» How to complete this task: Among the entries below, find the line with "With DFT (PBE), we obtain for the (110)", then quote it and each following line up to and including the line with "With DFT-LDA, we obtain for the (110)", and nothing else.
***** Data listing
Computed values

Calculations on the (11-20) surface plane of manganese monoantimonide (MnSb) [P63/mmc] (8.0-Å-thick slab) with DFT (PBE) yield an E_vac − EF of 4.13 eV.
With DFT (PBEsol), we obtain for the (010) surface of CoFe [Cmmm] (8.0 Å film) an E_vac − EF of 5.05 eV.
With DFT (PBEsol), we obtain for the (001) surface of Ni3Sn4 [C2/m] (5.0 Å film) an E_vac − EF of 4.42 eV.
With DFT-LDA, we obtain for the (100) surface of ZrGeTe [P4/nmm] (3.9 Å film) an E_vac − EF of 4.68 eV.
Calculations on a 2D sheet of ordered Sn1.5Ge1.5H (Cl substitution at the outermost H sites) with DFT (PBE) yield an E_vac − EF of 5.77 eV.
Calculations on the (10-10) surface plane of tantalum(III) nitride (TaN) [P63/mmc] (5.0-Å-thick slab) with DFT (PBE) yield an E_vac − EF of 4.48 eV. In experiments on TaN (phase not stated), the work function is 4.3 eV (film, approximate, gate metal).
With DFT (PBEsol), we obtain for a (110) thin film of germanium(IV) selenide (GeSe2) (around 7 angstroms thick, outermost selenium swapped out for sulfur) an E_vac − EF of 4.89 eV.
Calculations on a (100) film of Te (about 11 Å thick) with r2SCAN+D3(BJ)+SOC yield an E_vac − EF of 4.81 eV.
With DFT (PBE), we obtain for the (001) C54 titanium disilicide surface [Fddd] (6.4-Å-thick slab) an E_vac − EF of 3.77 eV. When TiSi2 (Fddd) is measured, the work function is 3.95 eV.
Calculations on the (100) surface of Ni2GeSi [P21] (9.2 Å film) with DFT-LDA yield an E_vac − EF of 4.73 eV.
With r2SCAN meta-GGA, we obtain for the (11-20) Ti3AlN4 surface [P3m1] (6.4-Å-thick slab) an E_vac − EF of 3.47 eV.
With WC, we obtain for the (11-20) ordered AlP0.5Sb0.5 surface [R3m] (6.2-Å-thick slab) an E_vac − EF of 5.21 eV.
With DFT (PBEsol), we obtain for the (110) NiCuSe2S2 surface [P2/m] (11.6-Å-thick slab) an E_vac − EF of 5.01 eV.
With r2SCAN meta-GGA, we obtain for the (001) surface of CoWP [Pnma] (10.0 Å film) an E_vac − EF of 4.32 eV.
Calculations on the (100) SnCuO2 surface [P4/nmm] (7.7-Å-thick slab) with DFT (PBEsol) yield an E_vac − EF of 4.63 eV.
With DFT-LDA, we obtain for the (001) surface of MoAlB MAB phase [Cmcm] (7.7 Å film) (remark: doubtful: the k-mesh, or the interpolation on it, may be too coarse) an E_vac − EF of 4.63 eV.
With DFT (PBE), we obtain for the (110) BeFeNiSi surface [F-43m] (9.5-Å-thick slab) (remark: doubtful) an E_vac − EF of 4.94 eV.
With DFT-LDA, we obtain for the (110) TiAu2 surface [I4/mmm] (12.1-Å-thick slab) an E_vac − EF of 4.99 eV.
Calculations on the (100) ordered MgSn0.5Si0.5N2 surface [I-4] (7.1-Å-thick slab) with optB88-vdW yield an E_vac − EF of 5.31 eV.
Calculations on the (11-20) RbCd4As3 surface [R-3m] (6.7-Å-thick slab) with DFT (PBEsol) yield an E_vac − EF of 4.25 eV.
With PBE+rVV10L, we obtain for the (100) VIr3 surface [I4/mmm] (9.5-Å-thick slab) an E_vac − EF of 5.07 eV.
With DFT (PBEsol), we obtain for the (11-20) ordered Zr0.5Ti0.5N surface [P-6m2] (6.1-Å-thick slab) an E_vac − EF of 3.60 eV.
With DFT (PBEsol), we obtain for the (11-20) RuCuAl4 surface [R-3m] (4.1-Å-thick slab) an E_vac − EF of 4.40 eV.
With DFT-LDA, we obtain for a (010) thin film of calcium diantimonide (CaSb2) (around 9 angstroms thick, outermost calcium swapped out for barium) an E_vac − EF of 2.99 eV.
With DFT (PBEsol), we obtain for the (100) surface plane of zirconium silicon sulfide (ZrSiS) [P4/nmm] (16.0-Å-thick slab) an E_vac − EF of 4.60 eV.
Calculations on the (100) Al2Cu surface [C2/m] (6.7-Å-thick slab) with r2SCAN meta-GGA yield an E_vac − EF of 4.27 eV.
Calculations on P at a substitutional site (PC) in a sheet of carbon (C) (2.08% P-doped) with DFT (PBEsol) (remark: doubtful) yield an E_vac − EF of 4.34 eV.
With DFT (PBEsol), we obtain for the (100) surface of Ge3C [P-4m2] (9.1 Å film) an E_vac − EF of 4.60 eV.
With DFT (PBE), we obtain for the (010) Ag2PdO2 surface [Immm] (6.8-Å-thick slab) an E_vac − EF of 5.01 eV.
With DFT-LDA, we obtain for the (10-10) Mg2ZnO3 surface [P-3m1] (10.3-Å-thick slab) an E_vac − EF of 4.19 eV.
Calculations on the (110) surface of CsCl-type RuSi [Pm-3m] (8.3 Å film) with DFT (PBE) yield an E_vac − EF of 4.88 eV.
Calculations on the (001) surface of Pt2Al9 [P21/c] (13.2 Å film) with DFT (PBEsol) yield an E_vac − EF of 4.42 eV.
PBEsol run on ZrMoO5 in Pm, -2% biaxial strain in the (010) plane finished: hole effective mass (harmonic mean over directions) = 1.895 m_0, strain energy = 12.79 meV per atom, average in-plane stress (tensile positive) = -7.512 GPa
PBEsol run on InGa2AlO6 in R3 (remark: doubtful) finished: hole effective mass (harmonic mean over directions) = 1.504 m_0
PBEsol run on Ge5Si in Imm2, +0.75% biaxial strain in the (001) plane (remark: doubtful: the gap is so narrow that the bands may be inverted) finished: hole effective mass (harmonic mean over directions) = 0.050 m_0
LDA run on CsInO2 in P63/mmc, at 4 GPa finished: hole effective mass (harmonic mean over directions) = 0.893 m_0
PBEsol run on In2AlPAs2 in Imm2 finished: hole effective mass (harmonic mean over directions) = 0.113 m_0
PBE run on Zn6S5Te in Cm, -1% uniaxial strain along [100] finished: hole effective mass (harmonic mean over directions) = 0.319 m_0, strain energy = 0.783 meV per atom, uniaxial stress (+ tensile, − compressive) = -0.823 GPa
r2SCAN run on GeHf5N8 in I-4 finished: hole effective mass (harmonic mean over directions) = 3.111 m_0
PBEsol run on LuGa2AlO6 in R3 finished: hole effective mass (harmonic mean over directions) = 2.286 m_0
PBE run on TaO2F in P42/mmc (remark: doubtful) finished: hole effective mass (harmonic mean over directions) = 2.165 m_0
PBE run on La3AlO6 in R-3 (remark: doubtful) finished: hole effective mass (harmonic mean over directions) = 2.453 m_0
PBE+D3(BJ) run on CdI2-type MgI2, -1% biaxial strain in the (0001) plane finished: hole effective mass (harmonic mean over directions) = 0.666 m_0, strain energy = 1.323 meV per atom, average in-plane stress (tensile positive) = -0.625 GPa
LDA run on Mg2P2O7 in C2/m, on the lattice of Mg2As2O7 (remark: doubtful) finished: hole effective mass (harmonic mean over directions) = 2.497 m_0
r2SCAN run on Al2BiSe4 in P4/nnc finished: hole effective mass (harmonic mean over directions) = 1.868 m_0
vdW-DF2 run on Sr2BiTaO6 in Pmm2 (remark: doubtful) finished: hole effective mass (harmonic mean over directions) = 1.122 m_0
PBE run on SrAl2SnO6 in R32 (remark: doubtful) finished: hole effective mass (harmonic mean over directions) = 2.264 m_0
PBEsol run on LaAgTi2O6 in P4/mmm, +3.6% biaxial strain in the (001) plane (remark: doubtful) finished: hole effective mass (harmonic mean over directions) = 1.926 m_0
PBEsol run on BaCaZr2O6 in Pmm2 (remark: doubtful) finished: hole effective mass (harmonic mean over directions) = 1.661 m_0
PBE run on GeSiO4 in P-3m1, at 2 GPa (remark: doubtful) finished: hole effective mass (harmonic mean over directions) = 1.931 m_0
r2SCAN run on HfGe2Si3N8 in Pm, +0.8% biaxial strain in the (100) plane (remark: doubtful) finished: hole effective mass (harmonic mean over directions) = 1.493 m_0
r2SCAN run on AgTlS in Pnma finished: hole effective mass (harmonic mean over directions) = 0.762 m_0, Hill-averaged shear modulus GH = 10.82 GPa, Hill-averaged Young's modulus = 29.33 GPa, Poisson's ratio νH in the Hill approximation = 0.355, vL (polycrystal) = 2.480 km/s
LDA run on AlB3N4 in P-6m2, at 4 GPa finished: hole effective mass (harmonic mean over directions) = 1.228 m_0
PBE run on Ge3Si5 in Amm2, +2% biaxial strain in the (100) plane, other dimensions held (remark: doubtful: the gap is so narrow that the bands may be inverted) finished: hole effective mass (harmonic mean over directions) = 0.132 m_0
LDA run on Na3HI2 in P4/mmm finished: hole effective mass (harmonic mean over directions) = 1.265 m_0
PBE run on monoclinic ZrO2, +3% biaxial strain in the (001) plane finished: hole effective mass (harmonic mean over directions) = 2.381 m_0, strain energy = 22.47 meV per atom, average in-plane stress (tensile positive) = 9.816 GPa
r2SCAN run on CsCdBr3 in P63/mmc, +1% uniaxial strain along [0001] (remark: doubtful) finished: hole effective mass (harmonic mean over directions) = 0.963 m_0
GFN1-xTB (tight binding) run on GeSi2N4 in Pm finished: hole effective mass (harmonic mean over directions) = 1.984 m_0
r2SCAN run on Pb2HfTiO6 in Fm-3m, +2% biaxial strain in the (001) plane, other dimensions held finished: hole effective mass (harmonic mean over directions) = 0.478 m_0, average in-plane stress (tensile positive) = 7.942 GPa
PBEsol run on Cd3ZnTe2Se2 in Cmm2, +1.5% uniaxial strain along [010] finished: hole effective mass (harmonic mean over directions) = 0.148 m_0
PBEsol run on 8H-ZnS, +1.2% biaxial strain in the (0001) plane finished: hole effective mass (harmonic mean over directions) = 0.362 m_0, strain energy = 2.421 meV per atom, average in-plane stress (tensile positive) = 1.833 GPa [experimental value: unstrained ZnS (phase not stated): hole mass 0.57 m_e (average weighted mass)]
PBEsol run on MgZnO2 in P-3m1, +1.2% uniaxial strain along [11-20] finished: hole effective mass (harmonic mean over directions) = 1.247 m_0, strain energy = 1.009 meV per atom, uniaxial stress (+ tensile, − compressive) = 2.837 GPa
r2SCAN+D3(BJ) run on In5Ga3Se5S3 in Pm finished: hole effective mass (harmonic mean over directions) = 0.311 m_0
PBE+D3(BJ) run on MgSnO2 in Amm2 finished: hole effective mass (harmonic mean over directions) = 0.619 m_0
**********
» Exercise result:
With DFT (PBE), we obtain for the (110) BeFeNiSi surface [F-43m] (9.5-Å-thick slab) (remark: doubtful) an E_vac − EF of 4.94 eV.
With DFT-LDA, we obtain for the (110) TiAu2 surface [I4/mmm] (12.1-Å-thick slab) an E_vac − EF of 4.99 eV.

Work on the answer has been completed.